= Required action =
Your reply should contain only the line with "## VHfI6 (No." and the lines after it through the end of the data, each written out exactly.

= Listed entries =
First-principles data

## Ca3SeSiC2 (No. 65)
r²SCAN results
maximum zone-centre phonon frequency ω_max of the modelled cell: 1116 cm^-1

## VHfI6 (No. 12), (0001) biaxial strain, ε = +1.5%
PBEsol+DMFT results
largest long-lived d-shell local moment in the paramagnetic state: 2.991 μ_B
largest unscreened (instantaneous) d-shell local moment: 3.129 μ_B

= Task answer =
## VHfI6 (No. 12), (0001) biaxial strain, ε = +1.5%
PBEsol+DMFT results
largest long-lived d-shell local moment in the paramagnetic state: 2.991 μ_B
largest unscreened (instantaneous) d-shell local moment: 3.129 μ_B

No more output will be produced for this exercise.